_TASK TO CARRY OUT_: Tally the lines in the listing below that hold the string "higher", and reply with that tally alone.

** DATA RECORDS follows **

[r2SCAN ΔSCF on r2SCAN+rVV10 geometries] clean RuAl(110) slab, O atom (bonded to Al and 2 Ru of the surface) of reacted N2O (split into N2 (on Ru) and O (on Al and Ru)), coverage = 1.00/nm2 (remark: not checked against measurements; other products may be lower): O 1s BE shift (after adding the work function of the surface without adsorbates, reference: O attached to N in N₂O vapor) = -7.22 eV, O 1s initial-state shift vs. N-bound O in N₂O(g), adsorbate-free surface work function added = -2.03 eV, final-state relaxation contribution to the O 1s chemical shift from oxygen bonded to nitrogen in the free N₂O molecule, vacuum-referenced by adding the adsorbate-free surface's work function = -5.19 eV
[PBEsol ΔSCF on r2SCAN geometries] monoclinic ordered Hf₀.₅Zr₀.₅O₂ (Pc), Al atom occupying a Zr lattice site complexed with an Al atom occupying a Hf lattice site, polar orthorhombic phase, Hf and Zr in alternate (001) planes, charge -2, atom: O with 1 Al at 1.88 Å, 1 Zr at 2.03 Å and 1 Hf at 2.15 Å, 1.9 Å from the defect (remark: such values missed their lab check): O 1s binding energy shift with respect to the corresponding site in the pristine bulk = -1.00 eV, O 1s core-level shift with respect to the site-averaged pristine bulk value = -0.78 eV
[r2SCAN ΔSCF on r2SCAN+rVV10 geometries] Ir(111)-(2×2) with 0.25 ML of O in fcc sites, O atom (bonded to H and O, and to Ir of the surface; donating an H bond to O) of intact adsorbed H2O2, coverage = 0.98/nm2 (remark: not checked against measurements; at best metastable, as a reacted form is lower): O 1s binding energy shift vs. O bound to H and O in gaseous H₂O₂, after adding the work function of the adsorbate-free surface = -1.95 eV, initial-state part of the O 1s shift (relative to O bonded to H and O in gaseous H2O2, after adding the adsorbate-free surface's work function) = 2.40 eV, final-state (screening) part of the O 1s shift (relative to O bonded to H and O in gaseous H2O2, after adding the adsorbate-free surface's work function) = -4.35 eV
[LAK ΔSCF on r2SCAN geometries] a-InGaZnO (In:Ga:Zn = 1:2:1), O atom (of a hydroxyl; neighbours Ga at 1.87 Å (which has 4 O), In at 2.21 Å (6 O), Zn at 2.30 Å (5 O); H at 0.977 Å; 0.98 Å from the defect) at interstitial H (charge +1; as a hydroxyl; nearest metals Ga at 2.4 Å, Zn at 2.7 Å, In at 2.7 Å, Ga at 2.8 Å and In at 3.0 Å) (remark: a learned potential made the glass; without the cell's charged background, about 0.2 eV higher per unit of positive charge): O 1s XPS binding energy shift vs. the mean over O atoms in the defect-free film = 2.46 eV
[r2SCAN ΔSCF on r2SCAN+rVV10 geometries] 4H-SiC(0001) with a monolayer of OH (one on each top Si site), O atom (bonded to O of the surface; accepting 2 H bonds from O) of adsorbed atomic O, coverage = 1.02/nm2 (remark: not checked against measurements; an idealized termination; at best metastable, as a reacted form is lower; less sure, as electrons probably drifted into a level that the hole pulls down): O 1s XPS peak shift in binding energy, referenced to O with 2 bonded H neighbours in H₂O vapour = -3.63 eV, final-state contribution to the O 1s core-level shift relative to O bonded to 2 H in gas-phase H₂O = -3.87 eV
[PBEsol ΔSCF on r2SCAN geometries] α-Al₂O₃, Ru atom occupying an Al lattice site, charge -1, atom: O with 3 Al at 1.80 to 1.92 Å and 1 Ru at 2.07 Å, 2.1 Å from the defect (remark: such values missed their lab check): EB(O 1s) − EB(O 1s, perfect crystal) = -0.88 eV
[r2SCAN ΔSCF on HSE06 geometries] all-amorphous HfO₂-on-SiO₂ stack, O atom (bonded to 2 Si at 1.70 to 1.74 Å and 1 Hf at 2.27 Å; 3.7 Å from the defect's centre; 0.1 Å into the amorphous HfO2 from the interface) at an O vacancy (charge +2; 3.1 Å into the amorphous SiO2 from the interface) in a stack (remark: atoms' shifts narrowly missed their lab check; one small model of the interface; includes a wider rearrangement of the stack): ΔEB(O 1s) referenced to the average line position inside the a-HfO₂ layer without the defect = 2.65 eV
[HSE06 ΔSCF on r2SCAN geometries] amorphous ternary oxide containing indium and gallium in a mole ratio of 3 to 1, O atom (neighbours Ga at 1.84 Å (which has 4 O), In at 2.08 Å (5 O), In at 2.13 Å (5 O); 2.16 Å from the defect) at an O vacancy (charge +2; the missing O was bonded to 4 In; nearest metals In at 2.3 Å, In at 2.3 Å, In at 2.5 Å, In at 3.0 Å and In at 3.2 Å) (remark: not checked against measurements; a learned potential made the glass; includes a lasting rearrangement of the glass; without the cell's charged background, about 0.2 eV higher per unit of positive charge): O 1s XPS binding energy shift vs. the mean over O atoms in the defect-free film = 0.86 eV
[HSE06 ΔSCF on r2SCAN geometries] rutile SnO2 (P42/mnm), F on O's site next to a vacancy of O, charge +1, atom: O with 3 Sn at 2.04 to 2.09 Å, 2.8 Å from the defect (remark: such values missed their lab check): EB(O 1s) − EB(O 1s, perfect crystal) = 0.46 eV
[r2SCAN ΔSCF on HSE06 geometries] HfO₂ film on the Si(001) substrate, O atom (bonded to 2 Si at 1.62 to 1.70 Å with an angle of 165°; 1.7 Å from the defect's centre; 0.1 Å into the Si from the interface) at a Si dangling bond (backed by two Si and one O) (charge -1; 0.3 Å into the Si from the interface) in a stack (remark: atoms' shifts narrowly missed their lab check; one small model of the interface): O 1s chemical shift relative to the same atom in the absence of the defect = -0.88 eV
[PBEsol ΔSCF on r2SCAN geometries] TaN(001)/a-HfO₂/TaN(001) stack, O atom (bonded to 3 Hf at 2.07 to 2.21 Å; 4.2 Å into the amorphous HfO2 from the electrode's outer plane) in a stack (remark: atoms' shifts narrowly missed their lab check; one small model of the interface; the shift's zero is unsure by a few tenths of an eV): ΔEB(O 1s) relative to the a-HfO₂ average taken 3–5.5 Å from the metal electrode = 0.05 eV, initial-state part of the O 1s XPS chemical shift, measured from the mean peak position 3–5.5 Å away from the metal in the amorphous HfO₂ = 0.02 eV, O 1s binding-energy shift due to final-state effects (reference: average line in amorphous HfO₂, 3 to 5.5 Å from the metal) = 0.03 eV
[r2SCAN ΔSCF] amorphous In-Ga-Zn oxide (In:Ga:Zn = 5:1:3), O atom (neighbours Ga at 1.84 Å (which has 4 O), Zn at 1.94 Å (4 O), In at 2.08 Å (5 O); 3.46 Å from the defect) at an O vacancy (charge +2; the missing O was bonded to 3 In and 1 Zn; nearest metals Zn at 2.1 Å, In at 2.5 Å, In at 2.8 Å, In at 2.9 Å and Zn at 3.2 Å) (remark: not checked against measurements; a learned potential made the glass; includes a lasting rearrangement of the glass; without the cell's charged background, about 0.2 eV higher per unit of positive charge): O 1s XPS binding energy shift vs. the mean over O atoms in the defect-free film = 0.61 eV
Simulation summary

Calculations on Cd₅Pb₃S₂Se₂Te₄ (space group Fmmm, #69) with DFT-r2SCAN yield a volume of 27.6 Å³ per atom. Calculations on CrAl₂ (space group I4₁/amd, #141) with DFT-r2SCAN yield a volume of 14.7 Å³ per atom. Calculations on In₅As₂Sb₃ (space group R-3m, #166) with DFT-PBEsol yield a volume of 25.5 Å³ per atom. Calculations on MnFe₆Ga (space group P-6m2, #187) with PET-OMat-S (machine-learned potential) yield a volume of 11.5 Å³ per atom.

** End of DATA RECORDS **

_THE ANSWER_: 3